In the listing below, find the line containing "trigonal ordered CdSe<sub>0.8</sub>S<sub>0.2</sub>" and the line containing "rhombohedral ordered K<sub>0.75</sub>Li<sub>0.25</sub>Br". Repeat exactly those two lines and every line between them, nothing more.

PROVIDED INFORMATION:
****************
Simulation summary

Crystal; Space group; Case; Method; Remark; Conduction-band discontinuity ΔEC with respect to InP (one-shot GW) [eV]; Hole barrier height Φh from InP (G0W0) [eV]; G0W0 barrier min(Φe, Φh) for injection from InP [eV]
****************
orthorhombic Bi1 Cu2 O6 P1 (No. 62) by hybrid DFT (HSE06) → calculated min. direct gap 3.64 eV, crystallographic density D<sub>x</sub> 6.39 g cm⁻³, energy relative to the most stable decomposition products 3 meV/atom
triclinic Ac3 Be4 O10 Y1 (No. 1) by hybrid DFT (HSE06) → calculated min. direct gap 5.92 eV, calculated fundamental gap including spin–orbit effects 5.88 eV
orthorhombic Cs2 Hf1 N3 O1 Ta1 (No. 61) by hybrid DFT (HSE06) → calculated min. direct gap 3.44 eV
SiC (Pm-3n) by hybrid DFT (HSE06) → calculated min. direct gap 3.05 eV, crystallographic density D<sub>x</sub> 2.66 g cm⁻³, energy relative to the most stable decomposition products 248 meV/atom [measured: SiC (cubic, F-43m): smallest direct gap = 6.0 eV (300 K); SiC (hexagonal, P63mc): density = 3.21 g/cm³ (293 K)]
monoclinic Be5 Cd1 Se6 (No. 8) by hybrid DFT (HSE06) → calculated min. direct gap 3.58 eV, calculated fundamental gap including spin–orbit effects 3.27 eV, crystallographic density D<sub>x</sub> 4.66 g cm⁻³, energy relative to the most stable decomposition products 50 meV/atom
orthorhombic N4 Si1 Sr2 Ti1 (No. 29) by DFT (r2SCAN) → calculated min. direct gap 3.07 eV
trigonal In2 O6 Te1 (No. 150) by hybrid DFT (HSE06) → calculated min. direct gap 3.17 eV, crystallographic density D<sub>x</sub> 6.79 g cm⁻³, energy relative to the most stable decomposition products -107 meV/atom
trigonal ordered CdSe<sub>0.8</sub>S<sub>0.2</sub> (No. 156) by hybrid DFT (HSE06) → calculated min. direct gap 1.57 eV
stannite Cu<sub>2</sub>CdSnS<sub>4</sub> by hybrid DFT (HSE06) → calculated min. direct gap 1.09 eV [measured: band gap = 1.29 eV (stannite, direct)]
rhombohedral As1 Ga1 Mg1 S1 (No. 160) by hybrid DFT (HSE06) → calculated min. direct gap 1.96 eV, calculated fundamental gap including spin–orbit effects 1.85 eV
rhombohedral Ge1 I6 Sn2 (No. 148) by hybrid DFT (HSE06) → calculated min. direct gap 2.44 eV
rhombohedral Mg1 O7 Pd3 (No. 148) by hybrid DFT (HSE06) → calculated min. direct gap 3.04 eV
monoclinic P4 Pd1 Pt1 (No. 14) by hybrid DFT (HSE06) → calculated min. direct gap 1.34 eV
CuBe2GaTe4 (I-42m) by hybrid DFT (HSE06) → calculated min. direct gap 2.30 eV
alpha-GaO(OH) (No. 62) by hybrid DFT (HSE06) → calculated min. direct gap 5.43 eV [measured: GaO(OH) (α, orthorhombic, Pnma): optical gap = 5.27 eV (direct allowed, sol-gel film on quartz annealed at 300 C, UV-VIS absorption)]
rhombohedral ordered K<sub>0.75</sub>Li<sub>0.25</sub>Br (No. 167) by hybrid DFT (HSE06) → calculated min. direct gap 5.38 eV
****************
OUTPUT OF THE TASK:
trigonal ordered CdSe<sub>0.8</sub>S<sub>0.2</sub> (No. 156) by hybrid DFT (HSE06) → calculated min. direct gap 1.57 eV
stannite Cu<sub>2</sub>CdSnS<sub>4</sub> by hybrid DFT (HSE06) → calculated min. direct gap 1.09 eV [measured: band gap = 1.29 eV (stannite, direct)]
rhombohedral As1 Ga1 Mg1 S1 (No. 160) by hybrid DFT (HSE06) → calculated min. direct gap 1.96 eV, calculated fundamental gap including spin–orbit effects 1.85 eV
rhombohedral Ge1 I6 Sn2 (No. 148) by hybrid DFT (HSE06) → calculated min. direct gap 2.44 eV
rhombohedral Mg1 O7 Pd3 (No. 148) by hybrid DFT (HSE06) → calculated min. direct gap 3.04 eV
monoclinic P4 Pd1 Pt1 (No. 14) by hybrid DFT (HSE06) → calculated min. direct gap 1.34 eV
CuBe2GaTe4 (I-42m) by hybrid DFT (HSE06) → calculated min. direct gap 2.30 eV
alpha-GaO(OH) (No. 62) by hybrid DFT (HSE06) → calculated min. direct gap 5.43 eV [measured: GaO(OH) (α, orthorhombic, Pnma): optical gap = 5.27 eV (direct allowed, sol-gel film on quartz annealed at 300 C, UV-VIS absorption)]
rhombohedral ordered K<sub>0.75</sub>Li<sub>0.25</sub>Br (No. 167) by hybrid DFT (HSE06) → calculated min. direct gap 5.38 eV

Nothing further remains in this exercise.